## WORK REQUEST
Once the line containing "hexagonal BN, extra, interstitial" has been printed, stop; print every line before it exactly, starting at the top of the material below.
..........
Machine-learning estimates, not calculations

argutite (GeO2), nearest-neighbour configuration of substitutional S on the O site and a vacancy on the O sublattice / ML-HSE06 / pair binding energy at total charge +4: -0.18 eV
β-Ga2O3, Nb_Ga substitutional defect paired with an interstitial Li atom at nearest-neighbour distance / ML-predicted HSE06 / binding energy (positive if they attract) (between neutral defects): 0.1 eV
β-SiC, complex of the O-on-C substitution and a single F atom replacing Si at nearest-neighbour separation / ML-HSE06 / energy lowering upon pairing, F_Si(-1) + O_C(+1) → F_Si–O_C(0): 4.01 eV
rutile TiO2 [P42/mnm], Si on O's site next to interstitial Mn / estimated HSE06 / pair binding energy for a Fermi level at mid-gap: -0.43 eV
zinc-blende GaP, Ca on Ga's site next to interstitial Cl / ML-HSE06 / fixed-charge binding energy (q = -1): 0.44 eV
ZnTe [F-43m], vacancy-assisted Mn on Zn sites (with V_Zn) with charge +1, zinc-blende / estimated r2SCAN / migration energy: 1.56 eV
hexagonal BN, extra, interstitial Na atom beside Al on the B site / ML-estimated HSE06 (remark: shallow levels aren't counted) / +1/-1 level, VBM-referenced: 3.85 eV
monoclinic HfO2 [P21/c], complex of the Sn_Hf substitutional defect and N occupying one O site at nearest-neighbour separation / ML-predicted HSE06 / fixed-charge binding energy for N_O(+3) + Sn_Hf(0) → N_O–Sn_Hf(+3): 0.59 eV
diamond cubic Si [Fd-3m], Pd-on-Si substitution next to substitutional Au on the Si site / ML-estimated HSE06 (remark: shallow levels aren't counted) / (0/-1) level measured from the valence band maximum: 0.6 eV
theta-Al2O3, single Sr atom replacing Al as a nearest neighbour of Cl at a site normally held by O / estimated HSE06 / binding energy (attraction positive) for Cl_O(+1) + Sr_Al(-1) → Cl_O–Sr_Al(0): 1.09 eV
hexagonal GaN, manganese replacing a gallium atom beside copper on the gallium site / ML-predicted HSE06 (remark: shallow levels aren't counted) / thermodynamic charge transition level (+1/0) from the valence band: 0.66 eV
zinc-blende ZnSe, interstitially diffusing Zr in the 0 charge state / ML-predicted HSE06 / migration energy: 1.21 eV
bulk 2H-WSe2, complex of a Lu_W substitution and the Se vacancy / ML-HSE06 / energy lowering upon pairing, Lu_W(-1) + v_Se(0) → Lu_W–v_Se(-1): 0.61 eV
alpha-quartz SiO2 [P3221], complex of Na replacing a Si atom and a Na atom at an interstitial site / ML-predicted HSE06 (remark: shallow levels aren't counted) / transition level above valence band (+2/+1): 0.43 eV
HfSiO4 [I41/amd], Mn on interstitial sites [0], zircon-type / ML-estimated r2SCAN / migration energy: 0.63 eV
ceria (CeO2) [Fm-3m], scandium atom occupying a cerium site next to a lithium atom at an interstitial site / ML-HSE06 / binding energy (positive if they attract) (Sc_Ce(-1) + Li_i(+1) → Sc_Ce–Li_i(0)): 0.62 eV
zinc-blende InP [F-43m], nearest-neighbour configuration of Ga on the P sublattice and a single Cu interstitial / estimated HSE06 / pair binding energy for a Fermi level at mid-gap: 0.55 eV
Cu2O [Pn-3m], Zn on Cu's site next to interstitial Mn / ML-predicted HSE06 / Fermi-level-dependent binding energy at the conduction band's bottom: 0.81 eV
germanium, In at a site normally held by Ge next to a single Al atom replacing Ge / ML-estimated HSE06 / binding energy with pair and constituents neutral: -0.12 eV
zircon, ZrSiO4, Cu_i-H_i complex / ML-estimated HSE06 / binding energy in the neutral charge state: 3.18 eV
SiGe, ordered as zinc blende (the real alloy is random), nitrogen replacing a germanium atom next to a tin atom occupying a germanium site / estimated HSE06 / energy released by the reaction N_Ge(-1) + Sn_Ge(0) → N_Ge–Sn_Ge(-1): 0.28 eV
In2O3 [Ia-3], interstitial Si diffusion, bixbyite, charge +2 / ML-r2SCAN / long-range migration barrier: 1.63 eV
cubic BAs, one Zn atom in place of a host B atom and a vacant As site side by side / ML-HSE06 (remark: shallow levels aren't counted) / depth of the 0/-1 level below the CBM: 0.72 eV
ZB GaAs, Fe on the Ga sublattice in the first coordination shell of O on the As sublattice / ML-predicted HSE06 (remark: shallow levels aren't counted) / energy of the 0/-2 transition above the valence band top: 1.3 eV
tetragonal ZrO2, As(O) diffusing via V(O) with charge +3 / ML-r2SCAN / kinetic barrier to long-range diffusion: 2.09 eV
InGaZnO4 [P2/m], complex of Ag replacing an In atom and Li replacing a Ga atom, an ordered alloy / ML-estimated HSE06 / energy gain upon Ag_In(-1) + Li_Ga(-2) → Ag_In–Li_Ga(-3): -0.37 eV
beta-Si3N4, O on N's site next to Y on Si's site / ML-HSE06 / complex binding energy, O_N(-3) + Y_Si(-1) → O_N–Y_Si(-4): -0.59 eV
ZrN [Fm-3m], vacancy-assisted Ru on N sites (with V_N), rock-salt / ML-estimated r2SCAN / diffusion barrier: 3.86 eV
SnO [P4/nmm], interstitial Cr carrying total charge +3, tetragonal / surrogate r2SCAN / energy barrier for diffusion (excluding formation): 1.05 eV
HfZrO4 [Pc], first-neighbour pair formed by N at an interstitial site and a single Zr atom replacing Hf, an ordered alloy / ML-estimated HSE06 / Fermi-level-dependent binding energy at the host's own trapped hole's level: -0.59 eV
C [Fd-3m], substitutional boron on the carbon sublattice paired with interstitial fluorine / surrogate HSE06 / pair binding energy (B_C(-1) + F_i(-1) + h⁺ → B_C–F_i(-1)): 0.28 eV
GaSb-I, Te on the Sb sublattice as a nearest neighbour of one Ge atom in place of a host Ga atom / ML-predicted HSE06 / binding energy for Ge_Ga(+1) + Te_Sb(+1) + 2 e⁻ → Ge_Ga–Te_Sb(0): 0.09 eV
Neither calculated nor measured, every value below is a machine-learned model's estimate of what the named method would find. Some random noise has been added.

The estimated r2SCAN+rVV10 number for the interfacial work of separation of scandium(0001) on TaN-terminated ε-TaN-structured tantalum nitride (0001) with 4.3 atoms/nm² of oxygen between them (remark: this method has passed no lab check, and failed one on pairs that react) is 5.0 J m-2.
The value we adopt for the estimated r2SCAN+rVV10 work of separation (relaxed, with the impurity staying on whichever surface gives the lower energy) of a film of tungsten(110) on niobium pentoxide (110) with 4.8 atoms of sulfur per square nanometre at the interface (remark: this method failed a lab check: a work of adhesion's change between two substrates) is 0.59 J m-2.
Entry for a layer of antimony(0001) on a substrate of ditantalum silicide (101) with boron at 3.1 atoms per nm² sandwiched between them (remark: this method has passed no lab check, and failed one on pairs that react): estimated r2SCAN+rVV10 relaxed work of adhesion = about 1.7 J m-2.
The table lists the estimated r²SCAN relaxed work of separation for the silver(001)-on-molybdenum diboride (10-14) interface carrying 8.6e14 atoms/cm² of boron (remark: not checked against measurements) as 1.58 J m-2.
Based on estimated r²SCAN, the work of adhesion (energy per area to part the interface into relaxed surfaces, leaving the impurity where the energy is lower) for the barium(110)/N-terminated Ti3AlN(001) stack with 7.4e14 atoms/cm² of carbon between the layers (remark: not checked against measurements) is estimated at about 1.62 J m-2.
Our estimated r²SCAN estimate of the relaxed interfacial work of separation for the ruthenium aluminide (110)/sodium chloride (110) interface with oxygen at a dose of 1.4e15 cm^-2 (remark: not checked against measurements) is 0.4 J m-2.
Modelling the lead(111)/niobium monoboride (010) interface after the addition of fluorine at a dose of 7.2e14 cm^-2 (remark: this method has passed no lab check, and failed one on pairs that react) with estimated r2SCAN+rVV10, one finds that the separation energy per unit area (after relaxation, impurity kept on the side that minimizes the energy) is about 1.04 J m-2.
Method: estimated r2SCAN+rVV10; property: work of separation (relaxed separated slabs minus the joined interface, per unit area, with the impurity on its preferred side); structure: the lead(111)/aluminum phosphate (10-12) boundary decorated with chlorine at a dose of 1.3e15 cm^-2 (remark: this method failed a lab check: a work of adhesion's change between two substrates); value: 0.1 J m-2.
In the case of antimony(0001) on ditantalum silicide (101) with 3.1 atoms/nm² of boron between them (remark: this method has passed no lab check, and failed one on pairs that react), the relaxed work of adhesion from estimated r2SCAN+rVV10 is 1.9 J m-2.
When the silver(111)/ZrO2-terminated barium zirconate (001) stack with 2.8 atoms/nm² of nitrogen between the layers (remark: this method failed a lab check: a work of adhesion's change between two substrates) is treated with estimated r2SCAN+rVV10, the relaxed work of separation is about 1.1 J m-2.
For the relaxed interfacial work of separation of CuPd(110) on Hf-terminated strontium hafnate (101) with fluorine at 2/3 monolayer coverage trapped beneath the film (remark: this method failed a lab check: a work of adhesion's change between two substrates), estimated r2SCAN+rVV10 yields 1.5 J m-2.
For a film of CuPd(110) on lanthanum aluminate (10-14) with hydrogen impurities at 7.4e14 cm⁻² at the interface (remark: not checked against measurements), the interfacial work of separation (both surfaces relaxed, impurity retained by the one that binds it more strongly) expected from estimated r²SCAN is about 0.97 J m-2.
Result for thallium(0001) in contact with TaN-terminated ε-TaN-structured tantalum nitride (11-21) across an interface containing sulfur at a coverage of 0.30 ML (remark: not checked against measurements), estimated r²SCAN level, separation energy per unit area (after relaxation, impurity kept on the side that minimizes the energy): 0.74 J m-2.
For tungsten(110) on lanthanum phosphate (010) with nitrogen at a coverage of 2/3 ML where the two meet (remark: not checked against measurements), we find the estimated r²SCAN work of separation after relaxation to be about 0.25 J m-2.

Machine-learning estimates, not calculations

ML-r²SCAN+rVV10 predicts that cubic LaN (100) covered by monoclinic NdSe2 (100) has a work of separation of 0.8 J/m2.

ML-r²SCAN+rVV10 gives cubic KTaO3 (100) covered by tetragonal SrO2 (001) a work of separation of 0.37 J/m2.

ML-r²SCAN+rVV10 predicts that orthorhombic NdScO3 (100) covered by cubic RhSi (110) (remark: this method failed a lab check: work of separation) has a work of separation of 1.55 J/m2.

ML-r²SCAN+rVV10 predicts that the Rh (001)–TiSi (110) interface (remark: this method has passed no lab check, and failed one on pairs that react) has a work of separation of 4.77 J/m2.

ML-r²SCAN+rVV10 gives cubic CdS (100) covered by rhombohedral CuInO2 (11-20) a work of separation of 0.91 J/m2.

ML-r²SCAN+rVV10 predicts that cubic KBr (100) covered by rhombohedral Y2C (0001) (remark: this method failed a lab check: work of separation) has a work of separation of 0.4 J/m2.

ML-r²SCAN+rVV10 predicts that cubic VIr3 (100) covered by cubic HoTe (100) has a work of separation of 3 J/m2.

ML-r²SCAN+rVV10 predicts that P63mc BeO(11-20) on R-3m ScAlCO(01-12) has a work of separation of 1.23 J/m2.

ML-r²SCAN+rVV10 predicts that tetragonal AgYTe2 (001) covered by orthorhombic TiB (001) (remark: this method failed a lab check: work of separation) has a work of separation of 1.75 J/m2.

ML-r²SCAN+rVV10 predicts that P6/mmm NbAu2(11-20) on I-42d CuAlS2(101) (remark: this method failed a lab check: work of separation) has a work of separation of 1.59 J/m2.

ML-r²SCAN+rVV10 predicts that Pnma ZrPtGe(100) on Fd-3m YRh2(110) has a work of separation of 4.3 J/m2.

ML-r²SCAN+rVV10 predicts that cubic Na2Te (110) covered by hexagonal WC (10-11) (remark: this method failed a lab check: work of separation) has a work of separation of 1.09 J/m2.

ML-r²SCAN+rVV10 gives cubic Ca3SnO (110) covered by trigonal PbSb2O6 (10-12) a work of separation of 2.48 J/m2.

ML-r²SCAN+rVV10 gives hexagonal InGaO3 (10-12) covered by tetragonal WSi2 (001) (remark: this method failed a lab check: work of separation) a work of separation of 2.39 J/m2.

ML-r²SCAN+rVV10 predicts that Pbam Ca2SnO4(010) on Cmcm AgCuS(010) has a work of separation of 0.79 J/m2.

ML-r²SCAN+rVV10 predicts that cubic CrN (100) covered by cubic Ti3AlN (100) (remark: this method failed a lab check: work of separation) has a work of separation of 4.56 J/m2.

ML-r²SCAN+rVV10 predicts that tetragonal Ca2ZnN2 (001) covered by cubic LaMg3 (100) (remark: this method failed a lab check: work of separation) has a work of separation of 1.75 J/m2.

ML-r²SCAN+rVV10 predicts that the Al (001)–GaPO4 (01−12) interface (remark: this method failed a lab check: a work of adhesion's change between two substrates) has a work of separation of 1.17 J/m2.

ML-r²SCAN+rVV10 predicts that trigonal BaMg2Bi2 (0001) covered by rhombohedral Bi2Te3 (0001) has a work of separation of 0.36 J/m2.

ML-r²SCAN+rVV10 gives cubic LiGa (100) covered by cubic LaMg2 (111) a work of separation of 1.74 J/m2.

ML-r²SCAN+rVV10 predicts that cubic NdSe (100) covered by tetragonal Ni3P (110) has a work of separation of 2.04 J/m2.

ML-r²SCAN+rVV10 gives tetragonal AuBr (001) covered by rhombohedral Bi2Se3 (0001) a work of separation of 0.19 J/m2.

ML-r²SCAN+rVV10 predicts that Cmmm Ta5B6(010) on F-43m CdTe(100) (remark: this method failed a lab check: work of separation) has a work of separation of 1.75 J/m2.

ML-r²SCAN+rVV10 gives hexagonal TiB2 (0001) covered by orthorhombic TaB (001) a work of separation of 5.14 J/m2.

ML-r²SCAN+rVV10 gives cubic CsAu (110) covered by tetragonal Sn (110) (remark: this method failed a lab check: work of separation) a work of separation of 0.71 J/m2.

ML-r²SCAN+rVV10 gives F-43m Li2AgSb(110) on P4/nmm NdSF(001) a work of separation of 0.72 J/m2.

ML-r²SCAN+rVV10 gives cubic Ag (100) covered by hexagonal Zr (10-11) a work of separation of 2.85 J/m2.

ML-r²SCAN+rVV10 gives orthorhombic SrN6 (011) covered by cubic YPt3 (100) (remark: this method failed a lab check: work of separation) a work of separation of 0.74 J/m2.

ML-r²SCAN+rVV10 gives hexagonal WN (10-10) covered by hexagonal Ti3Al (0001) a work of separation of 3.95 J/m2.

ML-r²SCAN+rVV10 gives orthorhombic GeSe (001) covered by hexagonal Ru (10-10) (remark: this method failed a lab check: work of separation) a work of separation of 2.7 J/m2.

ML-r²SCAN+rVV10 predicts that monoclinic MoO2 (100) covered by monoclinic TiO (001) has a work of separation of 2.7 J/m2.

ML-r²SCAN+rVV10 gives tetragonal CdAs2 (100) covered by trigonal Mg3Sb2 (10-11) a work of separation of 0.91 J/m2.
..........
## ANSWER BOX
Machine-learning estimates, not calculations

argutite (GeO2), nearest-neighbour configuration of substitutional S on the O site and a vacancy on the O sublattice / ML-HSE06 / pair binding energy at total charge +4: -0.18 eV
β-Ga2O3, Nb_Ga substitutional defect paired with an interstitial Li atom at nearest-neighbour distance / ML-predicted HSE06 / binding energy (positive if they attract) (between neutral defects): 0.1 eV
β-SiC, complex of the O-on-C substitution and a single F atom replacing Si at nearest-neighbour separation / ML-HSE06 / energy lowering upon pairing, F_Si(-1) + O_C(+1) → F_Si–O_C(0): 4.01 eV
rutile TiO2 [P42/mnm], Si on O's site next to interstitial Mn / estimated HSE06 / pair binding energy for a Fermi level at mid-gap: -0.43 eV
zinc-blende GaP, Ca on Ga's site next to interstitial Cl / ML-HSE06 / fixed-charge binding energy (q = -1): 0.44 eV
ZnTe [F-43m], vacancy-assisted Mn on Zn sites (with V_Zn) with charge +1, zinc-blende / estimated r2SCAN / migration energy: 1.56 eV
hexagonal BN, extra, interstitial Na atom beside Al on the B site / ML-estimated HSE06 (remark: shallow levels aren't counted) / +1/-1 level, VBM-referenced: 3.85 eV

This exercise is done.